### Your instructions
Repeat the data verbatim.

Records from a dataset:

{"compound": "Rb8LaNpSe4S3", "space_group": "P-1", "method": "ML-r2SCAN and r2SCAN+rVV10", "electronic permittivity": 3.9}
{"compound": "KNa(O2)3", "space_group": "P-1", "method": "ML-r2SCAN and PBEsol+U", "electronic permittivity": 3.6}
{"compound": "RhFeF5·2H2O", "space_group": "Imma", "method": "ML-r2SCAN+U and HSE06", "electronic permittivity": 2.5}
{"compound": "K2RhAgH6", "space_group": "I4/mmm", "method": "ML-r2SCAN", "electronic permittivity": 4.3}
{"compound": "InRhS3", "space_group": "Pnma", "method": "ML-r2SCAN", "electronic permittivity": 9}
{"compound": "SrRa5Ta2O2N6", "space_group": "P-1", "method": "ML-r2SCAN", "electronic permittivity": 5.2}
{"compound": "Cs3TaS4", "space_group": "I-43m", "method": "ML-HSE06", "electronic permittivity": 3.3}
{"compound": "AcGeS3", "space_group": "P2_1/c", "method": "ML-r2SCANh", "electronic permittivity": 5.5}
{"compound": "MgAu2O4", "space_group": "I4_1/a", "method": "ML-B3LYP", "electronic permittivity": 6.0}
{"compound": "Ga2TeSe", "space_group": "R3m", "method": "ML-r2SCAN", "electronic permittivity by r2SCAN": 7.9}
{"compound": "Hg2TeS2", "space_group": "Pnnm", "method": "ML-HSEsol", "electronic permittivity": 9}
{"compound": "C14H14Cl2Sn", "space_group": "C2/c", "method": "ML-r2SCAN", "electronic permittivity by r2SCAN": 3.0}
{"compound": "Li3CuAg4Te2S6", "space_group": "P-1", "method": "ML-HSE06", "electronic permittivity": 7.0}
{"compound": "Li2CoFeO4", "space_group": "R-3m", "method": "ML-r2SCAN+U and HSE06", "electronic permittivity": 4.8}
{"compound": "AgZn2GaSe4", "space_group": "I-42m", "method": "ML-r2SCAN", "electronic permittivity": 7.0}
{"compound": "YTa3O9", "space_group": "P1", "method": "ML-HSE06", "electronic permittivity": 4.6}
{"compound": "Mg4TiMo3O12", "space_group": "Cm", "method": "ML-r2SCAN", "electronic permittivity by r2SCAN": 5.5}
{"compound": "Na2VPN4", "space_group": "I-4", "method": "ML-HSE06", "electronic permittivity": 5.1}
{"compound": "Sc2Tl4O9", "space_group": "P-3c1", "method": "ML-HSE06", "electronic permittivity": 5.3}
{"compound": "Ag2MgSiSe4", "space_group": "Pmn2_1", "method": "ML-r2SCAN", "electronic permittivity by r2SCAN": 6.1}
{"compound": "SrCo3(CO3)4", "space_group": "R3", "method": "ML-HSE06", "electronic permittivity": 3.0}
{"compound": "Y3GaO6", "space_group": "Cmc21", "method": "ML-PBE0", "electronic permittivity": 3.6}
{"compound": "MgInAlO4", "space_group": "R3m", "method": "ML-r2SCAN", "electronic permittivity by r2SCAN": 3.4}
{"compound": "RbGe15Au7", "space_group": "P4_32_12", "method": "ML-r2SCANh", "electronic permittivity": 20}
{"compound": "CdS2", "space_group": "Pa-3", "method": "ML-r2SCAN", "electronic permittivity by r2SCAN": 6.7}
{"compound": "SrMoSiN4", "space_group": "Pca2_1", "method": "ML-r2SCAN", "electronic permittivity by r2SCAN": 5.2}
{"compound": "BeGa2SiAs4", "space_group": "Pc", "method": "ML-r2SCAN", "electronic permittivity by r2SCAN": 11}
{"compound": "MgZn2Se3", "space_group": "Cc", "method": "ML-B3LYP", "electronic permittivity": 5.3}
{"compound": "MnCuNiO3", "space_group": "P3m1", "method": "ML-HSE06", "electronic permittivity": 5.7}
{"compound": "Ni2TiO4", "space_group": "Pnma", "method": "ML-HSE06", "electronic permittivity": 4.5}
{"compound": "K12Y6Sc3PaSe26", "space_group": "Pmma", "method": "ML-r2SCAN", "electronic permittivity by r2SCAN": 5.7}
{"compound": "Hf4Mg3B2O14", "space_group": "P-1", "method": "ML-HSE06", "electronic permittivity": 3.6}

ML-r²SCAN predicts that HfTaGeFe (Cmcm) has an interband ε2 (0.5 eV) of 55.
ML-r²SCAN gives monoclinic Sc$_{2}$Mg$_{3}$Co$_{3}$ (P2$_{1}$/m, No. 11) an interband ε2 (0.5 eV) of 59.
ML-r²SCAN predicts that cubic ScMgPdAg (F$\bar{4}$3m, No. 216) has an interband ε2 (0.5 eV) of 81.
ML-r²SCAN gives hexagonal Ba$_{3}$Y$_{2}$CrAs$_{3}$O$_{3}$ (P$\bar{6}$m2, No. 187) an interband ε2 (0.5 eV) of 2.59.
ML-r²SCAN gives monoclinic SrHf$_{2}$Si$_{5}$Ir$_{5}$Ru (Cm, No. 8) an interband ε2 (0.5 eV) of 25.7.
ML-r²SCAN gives rhombohedral Pt$_{6}$ZnAl$_{8}$ (R$\bar{3}$, No. 148) an interband ε2 (0.5 eV) of 25.3.
ML-r²SCAN predicts that La3Y9Co2Ni2Te4 (I-43m) has an interband ε2 (0.5 eV) of 49.
ML-r²SCAN+rVV10 gives rhombohedral NbMoMn$_{3}$P$_{5}$ (R3m, No. 160) an interband ε2 (0.5 eV) of 52.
triclinic SbB2O2F5 in P-1, No. 2, for T = 300 K | ML-r2SCAN meta-GGA | kL (no isotope scattering): 1.0 W/mK
amorphous SiO2/HfO2 stack with an oxide layer whose cations are 50% aluminum and 50% titanium | ML-r2SCAN meta-GGA (remark: a learned potential made the glass; this method failed a lab check; the HfO2 is largely crystalline) | threshold voltage shift: 0.08 V
YNiPt2 in I4mm | ML-DFT (PBEsol) | G: 66 GPa
MgMo3S4 in P-1, (001) surface | ML-r2SCAN+rVV10 | surface energy per unit area: 0.7 J m-2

### Your response
{"compound": "Rb8LaNpSe4S3", "space_group": "P-1", "method": "ML-r2SCAN and r2SCAN+rVV10", "electronic permittivity": 3.9}
{"compound": "KNa(O2)3", "space_group": "P-1", "method": "ML-r2SCAN and PBEsol+U", "electronic permittivity": 3.6}
{"compound": "RhFeF5·2H2O", "space_group": "Imma", "method": "ML-r2SCAN+U and HSE06", "electronic permittivity": 2.5}
{"compound": "K2RhAgH6", "space_group": "I4/mmm", "method": "ML-r2SCAN", "electronic permittivity": 4.3}
{"compound": "InRhS3", "space_group": "Pnma", "method": "ML-r2SCAN", "electronic permittivity": 9}
{"compound": "SrRa5Ta2O2N6", "space_group": "P-1", "method": "ML-r2SCAN", "electronic permittivity": 5.2}
{"compound": "Cs3TaS4", "space_group": "I-43m", "method": "ML-HSE06", "electronic permittivity": 3.3}
{"compound": "AcGeS3", "space_group": "P2_1/c", "method": "ML-r2SCANh", "electronic permittivity": 5.5}
{"compound": "MgAu2O4", "space_group": "I4_1/a", "method": "ML-B3LYP", "electronic permittivity": 6.0}
{"compound": "Ga2TeSe", "space_group": "R3m", "method": "ML-r2SCAN", "electronic permittivity by r2SCAN": 7.9}
{"compound": "Hg2TeS2", "space_group": "Pnnm", "method": "ML-HSEsol", "electronic permittivity": 9}
{"compound": "C14H14Cl2Sn", "space_group": "C2/c", "method": "ML-r2SCAN", "electronic permittivity by r2SCAN": 3.0}
{"compound": "Li3CuAg4Te2S6", "space_group": "P-1", "method": "ML-HSE06", "electronic permittivity": 7.0}
{"compound": "Li2CoFeO4", "space_group": "R-3m", "method": "ML-r2SCAN+U and HSE06", "electronic permittivity": 4.8}
{"compound": "AgZn2GaSe4", "space_group": "I-42m", "method": "ML-r2SCAN", "electronic permittivity": 7.0}
{"compound": "YTa3O9", "space_group": "P1", "method": "ML-HSE06", "electronic permittivity": 4.6}
{"compound": "Mg4TiMo3O12", "space_group": "Cm", "method": "ML-r2SCAN", "electronic permittivity by r2SCAN": 5.5}
{"compound": "Na2VPN4", "space_group": "I-4", "method": "ML-HSE06", "electronic permittivity": 5.1}
{"compound": "Sc2Tl4O9", "space_group": "P-3c1", "method": "ML-HSE06", "electronic permittivity": 5.3}
{"compound": "Ag2MgSiSe4", "space_group": "Pmn2_1", "method": "ML-r2SCAN", "electronic permittivity by r2SCAN": 6.1}
{"compound": "SrCo3(CO3)4", "space_group": "R3", "method": "ML-HSE06", "electronic permittivity": 3.0}
{"compound": "Y3GaO6", "space_group": "Cmc21", "method": "ML-PBE0", "electronic permittivity": 3.6}
{"compound": "MgInAlO4", "space_group": "R3m", "method": "ML-r2SCAN", "electronic permittivity by r2SCAN": 3.4}
{"compound": "RbGe15Au7", "space_group": "P4_32_12", "method": "ML-r2SCANh", "electronic permittivity": 20}
{"compound": "CdS2", "space_group": "Pa-3", "method": "ML-r2SCAN", "electronic permittivity by r2SCAN": 6.7}
{"compound": "SrMoSiN4", "space_group": "Pca2_1", "method": "ML-r2SCAN", "electronic permittivity by r2SCAN": 5.2}
{"compound": "BeGa2SiAs4", "space_group": "Pc", "method": "ML-r2SCAN", "electronic permittivity by r2SCAN": 11}
{"compound": "MgZn2Se3", "space_group": "Cc", "method": "ML-B3LYP", "electronic permittivity": 5.3}
{"compound": "MnCuNiO3", "space_group": "P3m1", "method": "ML-HSE06", "electronic permittivity": 5.7}
{"compound": "Ni2TiO4", "space_group": "Pnma", "method": "ML-HSE06", "electronic permittivity": 4.5}
{"compound": "K12Y6Sc3PaSe26", "space_group": "Pmma", "method": "ML-r2SCAN", "electronic permittivity by r2SCAN": 5.7}
{"compound": "Hf4Mg3B2O14", "space_group": "P-1", "method": "ML-HSE06", "electronic permittivity": 3.6}

ML-r²SCAN predicts that HfTaGeFe (Cmcm) has an interband ε2 (0.5 eV) of 55.
ML-r²SCAN gives monoclinic Sc$_{2}$Mg$_{3}$Co$_{3}$ (P2$_{1}$/m, No. 11) an interband ε2 (0.5 eV) of 59.
ML-r²SCAN predicts that cubic ScMgPdAg (F$\bar{4}$3m, No. 216) has an interband ε2 (0.5 eV) of 81.
ML-r²SCAN gives hexagonal Ba$_{3}$Y$_{2}$CrAs$_{3}$O$_{3}$ (P$\bar{6}$m2, No. 187) an interband ε2 (0.5 eV) of 2.59.
ML-r²SCAN gives monoclinic SrHf$_{2}$Si$_{5}$Ir$_{5}$Ru (Cm, No. 8) an interband ε2 (0.5 eV) of 25.7.
ML-r²SCAN gives rhombohedral Pt$_{6}$ZnAl$_{8}$ (R$\bar{3}$, No. 148) an interband ε2 (0.5 eV) of 25.3.
ML-r²SCAN predicts that La3Y9Co2Ni2Te4 (I-43m) has an interband ε2 (0.5 eV) of 49.
ML-r²SCAN+rVV10 gives rhombohedral NbMoMn$_{3}$P$_{5}$ (R3m, No. 160) an interband ε2 (0.5 eV) of 52.
triclinic SbB2O2F5 in P-1, No. 2, for T = 300 K | ML-r2SCAN meta-GGA | kL (no isotope scattering): 1.0 W/mK
amorphous SiO2/HfO2 stack with an oxide layer whose cations are 50% aluminum and 50% titanium | ML-r2SCAN meta-GGA (remark: a learned potential made the glass; this method failed a lab check; the HfO2 is largely crystalline) | threshold voltage shift: 0.08 V
YNiPt2 in I4mm | ML-DFT (PBEsol) | G: 66 GPa
MgMo3S4 in P-1, (001) surface | ML-r2SCAN+rVV10 | surface energy per unit area: 0.7 J m-2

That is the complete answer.